## Goal of the exercise
Only one stretch of the records below is wanted: the lines from the one holding "A: The hole eff. mass (directional harmonic avg.) is 1.352" through the one holding "other dimensions held)?". Return it exactly, both ends included.
** Data follows **
Computed values

Task: estimate the LDA result for a sheet of ordered PbS<sub>0.5</sub>Se<sub>0.5</sub> (+1.6% biaxial strain in its plane) (remark: doubtful).
Answer: hole eff. mass (directional harmonic avg.) 0.178 mₑ, strain energy per atom 5.343 meV per atom and average in-plane stress (tensile positive) 1.147 N/m

Q: What does r2SCAN+D3(BJ)-ATM give for C8H10BrNO [P-1] (remark: doubtful)?
A: The hole eff. mass (directional harmonic avg.) is 5.962 mₑ.

Q: What does rVV10 give for C<sub>18</sub>H<sub>10</sub>Cl<sub>2</sub>O<sub>2</sub>Se<sub>2</sub> [P-1] (at 4 GPa) (remark: doubtful)?
A: The hole eff. mass (directional harmonic avg.) is 3.824 mₑ.

Q: What does PBEsol give for BaSiS3 [C2/m] (on the lattice of BaSiSe3) (remark: doubtful)?
A: The hole eff. mass (directional harmonic avg.) is 1.861 mₑ.

Task: estimate the r2SCAN-L result for Li<sub>3</sub>VO<sub>4</sub> (lithium vanadium oxide) [I-42m] (remark: doubtful).
Answer: hole eff. mass (directional harmonic avg.) 4.395 mₑ

Q: What does r2SCAN give for wurtzite-derived Mg<sub>2</sub>N<sub>3</sub>P (-1.2% biaxial strain in the (100) plane)?
A: The hole eff. mass (directional harmonic avg.) is 1.140 mₑ, the strain energy per atom is 3.137 meV per atom and the average of the two in-plane principal stresses (tension taken as positive) is -3.644 GPa.

Q: What does HSE06 give for ordered Cs<sub>0.5</sub>Na<sub>0.5</sub>Br [P4/nmm] (+1.5% biaxial strain in the (001) plane) (remark: doubtful)?
A: The hole eff. mass (directional harmonic avg.) is 1.352 mₑ.

Q: What does r2SCAN-L give for CsK<sub>2</sub>InBr<sub>4</sub> (cesium potassium indium bromide) [I4/mmm] (at 1 GPa)?
A: The hole eff. mass (directional harmonic avg.) is 0.472 mₑ.

Q: What does LDA give for C<sub>7</sub>H<sub>4</sub>Br<sub>2</sub>O [P2<sub>1</sub>/m]?
A: The hole eff. mass (directional harmonic avg.) is 1.473 mₑ.

Q: What does GLLB-SC give for Hf2TiSiO8 [Cmm2] (-3% biaxial strain in the (001) plane)?
A: The hole eff. mass (directional harmonic avg.) is 2.391 mₑ.

Q: What does r2SCAN give for Al<sub>5</sub>As<sub>3</sub>InP<sub>3</sub> [P3m1] (-2.25% uniaxial strain along [11-20], other dimensions held)?
A: The hole eff. mass (directional harmonic avg.) is 0.321 mₑ, the strain energy per atom is 5.420 meV per atom and the uniaxial stress (tension positive) is -3.475 GPa.

Task: estimate the r2SCAN result for Ba<sub>2</sub>BiFO<sub>3</sub> [P4/nmm].
Answer: hole eff. mass (directional harmonic avg.) 0.267 mₑ

Q: What does r2SCAN give for Mn<sub>4</sub>Si<sub>7</sub> (manganese silicide) [P-4c2] (+0.8% uniaxial strain along [001])?
A: The hole eff. mass (directional harmonic avg.) is 1.986 mₑ, the strain energy per atom is 0.845 meV per atom and the uniaxial stress (tension positive) is 2.913 GPa.

Task: estimate the HSE06+D3 result for Cl [Cmce] (+2.25% uniaxial strain along [100], other dimensions held) (remark: doubtful).
Answer: hole eff. mass (directional harmonic avg.) 7.066 mₑ

Task: estimate the EV93 result for BaSe<sub>3</sub>Si [C2/m] (remark: doubtful).
Answer: hole eff. mass (directional harmonic avg.) 1.209 mₑ

Q: What does PBEsol give for Al<sub>2</sub>AsBN<sub>2</sub> [P3m1]?
A: The hole eff. mass (directional harmonic avg.) is 0.325 mₑ and the median optical transition energy is 6.401 eV.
** End of Data **
## Expected answer
A: The hole eff. mass (directional harmonic avg.) is 1.352 mₑ.

Q: What does r2SCAN-L give for CsK<sub>2</sub>InBr<sub>4</sub> (cesium potassium indium bromide) [I4/mmm] (at 1 GPa)?
A: The hole eff. mass (directional harmonic avg.) is 0.472 mₑ.

Q: What does LDA give for C<sub>7</sub>H<sub>4</sub>Br<sub>2</sub>O [P2<sub>1</sub>/m]?
A: The hole eff. mass (directional harmonic avg.) is 1.473 mₑ.

Q: What does GLLB-SC give for Hf2TiSiO8 [Cmm2] (-3% biaxial strain in the (001) plane)?
A: The hole eff. mass (directional harmonic avg.) is 2.391 mₑ.

Q: What does r2SCAN give for Al<sub>5</sub>As<sub>3</sub>InP<sub>3</sub> [P3m1] (-2.25% uniaxial strain along [11-20], other dimensions held)?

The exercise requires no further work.